## TASK ITEM
Take from the records below each line that holds "Cmmm".

## INPUT MATERIAL
============================================================

Formula  Space group  Method  Poisson ratio
Sr4Cd3Tl  I4/mmm  ML-DFT-r2SCAN  0.249
Zr₆BaO₁₃  P1̄, No. 2  ML-DFT-r2SCAN  0.303
ZnPd₃Nb₂  R3̄m, No. 166  ML-DFT-r2SCAN  0.313
W₄FeSe₁₂  Im3̄m, No. 229  ML-r2SCAN+U  0.264
SrPbOS2  P212121  ML-DFT-r2SCAN  0.283
Hf₄WTa  Cmmm, No. 65  ML-DFT-r2SCAN  0.316
AuPd₉Bi₆Ag₇Se₆  Fm3̄m, No. 225  ML-DFT-r2SCAN  0.418
AgAl₂Mg₇Y₃Sr₅  R3̄m, No. 166  ML-DFT-r2SCAN  0.259
GaZnY₄N₂  P6̄m2, No. 187  ML-DFT-r2SCAN  0.254
Rh₂Nb  Cmmm, No. 65  ML-DFT-r2SCAN  0.317
AsMnCo₄Mg₂  R3̄m, No. 166  ML-DFT-r2SCAN  0.242
Pt₃Sn₆Nb₃Hf₅Y₃  R3̄, No. 148  ML-DFT-r2SCAN  0.280
InRhCoMg  F4̄3m, No. 216  ML-DFT-r2SCAN  0.268
Zn₁₁AuZr  C2/m, No. 12  ML-DFT-r2SCAN  0.274
Pd₂₀Mg₃P₆  Fm3̄m, No. 225  ML-DFT-r2SCAN  0.384
Ir₃Ge₂  P1, No. 1  ML-DFT-r2SCAN  0.335
PdRh₃Sr₂P₄  P4̄m2, No. 115  ML-DFT-r2SCAN  0.333
Sc₄Co₂Ni₆H₃Pd  P3̄m1, No. 164  ML-DFT-r2SCAN  0.325
V₄NdKO₁₂  P1, No. 1  ML-DFT-r2SCAN  0.273
NbNp₆O₁₂  R3̄, No. 148  ML-DFT-r2SCAN  0.323
Ba2Pt4ZnGe3  Pnma  ML-DFT-r2SCAN  0.389
LaP2O6  C2/m  ML-DFT-r2SCAN  0.303
Au₃Ca₂Y₃  P6̄2m, No. 189  ML-DFT-r2SCAN  0.389
PtMg₃O  Pm3̄m, No. 221  ML-DFT-r2SCAN  0.292
MgSi5  Ccce  ML-DFT-r2SCAN  0.239
Y5InSi2  I4/mcm  ML-DFT-r2SCAN  0.234
Sc2NiPtAl4  Pm-3m  ML-DFT-r2SCAN  0.244
Y2InGa9  P4/mmm  ML-DFT-r2SCAN  0.332
Ga₆Zn₈Ta₇Ca₄Si₃  P4̄m2, No. 115  ML-DFT-r2SCAN  0.258
AgInSc4Se8  F-43m  ML-DFT-r2SCAN  0.354
YLaCa₂N  P4/mmm, No. 123  ML-r2SCAN+rVV10  0.230
ZnNbGe₂  P4/nmm, No. 129  ML-DFT-r2SCAN  0.248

============================================================

## ANSWER TO THIS TASK
Hf₄WTa  Cmmm, No. 65  ML-DFT-r2SCAN  0.316
Rh₂Nb  Cmmm, No. 65  ML-DFT-r2SCAN  0.317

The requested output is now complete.